» **WHAT THE TASK REQUIRES**:
How many lines of the data hold the word "Pnma"? State the number and nothing else.

****

Compound  Symmetry  System  Method  Remark  Result  expt.
Ti2VMo2  R-3m  -  DFT-PBEsol  -  volume 15.0 Å³ per atom  -
TiW₂Mn (100) surface  P4/nmm  6.5 Å thick film  DFT-r2SCAN  doubtful: a missing or small moment may come from starting with too little spin, or none  surface energy 3.20 J/m²  -
Fe₂PtPdNi₂ (110) surface  P4/mmm  11.1 Å thick film  DFT-r2SCAN  -  work function 4.75 eV  -
InBiO₄ (100) surface  Cmmm  10.2 Å thick film  WC  -  work function 7.17 eV  -
BaAg₂Bi₂  P4/nmm  -  DFT-PBEsol  without LO-TO splitting  highest zone-center phonon frequency 144 cm⁻¹  -
ReSeTe  F4̄3m  -  MACE-MPA-0 (machine-learned potential)  -  formation energy -0.30 eV per atom  -
MoO₃ (molybdenum trioxide)  Pnna  neutral Li in an interstitial position (Liᵢ), 32 atoms per supercell  DFT-PBEsol  -  calculated widest gap near the Fermi level 1.623 eV; calculated gap between filled and empty levels 0.000 eV  undoped MoO3 (α, orthorhombic, Pnma): optical gap = 3.1 eV (powder, 298 K, approximate, UV-Vis diffuse reflectance)
Mg₂CdTeO₆  R3  neutral Te vacancy (V_Te), relative to the pure elements, supercell of 40 atoms  DFT-HSE06  doubtful: it includes the strain energy of another functional's geometry  formation energy 12.45 eV  -
TiV₂Sn  P4₂/mmc  -  r²SCAN+SOC  -  formation energy -0.14 eV per atom  -
Sn₂Ge₇C₃  Cm  -  DFT-r2SCAN  -  density of states within about 0.4 eV of the Fermi level 0.055 states/eV per atom  -
alpha-BiSeO₃Cl  -  -  r²SCANh  -  calculated widest gap near the Fermi level 4.807 eV; calculated gap between filled and empty levels 4.807 eV  -
perovskite lanthanum yttrium oxide  -  -  DFT-HSE06  -  calculated widest gap near the Fermi level 6.323 eV; calculated gap between filled and empty levels 6.323 eV  -
CdS (cadmium sulfide)  P4₂/mnm  -  GW (G0W0 from r²SCAN)  -  calculated band gap 2.34 eV  CdS (hexagonal): band gap = 2.5 eV (direct, bulk)
PtPd (112̄0) surface  P6̄m2  9.5 Å thick film  DFT-HSE06  doubtful  density of states within about 0.2 eV of the Fermi level 1.207 states/eV per atom  -
Zr₃Fe₂Ir (110) surface  P4/mmm  9.0 Å thick film  DFT (LDA)  -  calculated band gap 0.00 eV  -
Pd₃Cu₁₃  Amm2  neutral Pd on the Cu site (Pd_Cu) (site 5 of 7), 32 atoms per supercell  DFT (LDA)  -  density of states within about 0.4 eV of the Fermi level 0.322 states/eV per atom  -
Ca₂AlGeAs (010) surface  P2₁/m  16.9 Å thick film  DFT-HSE06  -  calculated smallest direct gap 1.082 eV  -
TiTaO4  P21/c  (010) surface, 9.4 Å film  HSE12s  -  largest spin moment on one atom 0.750 μB  -
Rh₂WO₆  P4₂/mnm  -  DFT-r2SCAN  -  lattice constant a 4.619 Å; lattice constant c 9.094 Å  -
MnFe₈Pt₂Pd  Pm  neutral N in an interstitial position (Nᵢ), relative to the pure elements, supercell of 24 atoms  DFT-r2SCAN  not the ground state; doubtful: it includes the strain energy of another functional's geometry  formation energy 0.12 eV  -
BaAg2Sb2  Cmme  La substituting for Ba, 1 in 6  r²SCAN+SOC  -  density of states within about 0.4 eV of the Fermi level 0.255 states/eV per atom  -
ZnGa₄GeN₆  Cm  substitutional Si impurity at the Ga site (Si_Ga) (site 1 of 2), 1/12 substitution  PET-OMat-S (machine-learned potential)  -  substitution energy -0.61 eV  -
Ga₄Al₃N₇  Cm  -  DFT-HSE06  -  calculated widest gap near the Fermi level 3.992 eV; calculated gap between filled and empty levels 3.992 eV  -
CaAlSiH (112̄0) surface  P3m1  6.2 Å thick film  DFT-PBEsol  -  surface energy 1.10 J/m²  -
TaWAu  -  (100)-oriented slab, around 8 angstroms thick, outermost gold swapped out for silver  DFT-HSE06  -  work function 4.07 eV  -
In₂AlGa₅As₆Sb₂  Pm  small pair separation  DFT-HSE06  -  calculated widest gap near the Fermi level 0.261 eV; calculated gap between filled and empty levels 0.261 eV  -
BeZn₂Se₂Te (112̄0) surface  P3m1  6.0 Å thick film  HSE12s  -  electron affinity 3.55 eV  -
Y₃AuAl₃Ge₂ (101̄0) surface  P6̄2m  6.0 Å thick film  r²SCAN+SOC  -  work function 2.95 eV  -
Ga₂Al₂As₃Sb  Cmm2  neutral As vacancy (V_As) (site 2 of 2), 32 atoms per supercell  DFT-r2SCAN  -  mean outward shift of the defect site's first shell of neighbours -0.291 Å; largest shift of a host atom 0.542 Å  -
HfZrCS  P-3m1  -  MS-B86bl  -  density of states within about 0.4 eV of the Fermi level 0.212 states/eV per atom  -
CuPSe  Pnma  substitutional Ni impurity at the Cu site (Ni_Cu), 1/8 substitution  DFT-HSE06  -  substitution energy 0.41 eV  -
Cs₂NaNbOF₅  I4mm  neutral interstitial Na (Naᵢ), 30 atoms per supercell  DFT-r2SCAN  doubtful: the average over energy may be far from the value at the Fermi level itself, and can even change the other way  density of states within about 0.4 eV of the Fermi level 0.268 states/eV per atom  -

****

» **RESPONSE TO THIS EXERCISE**:
2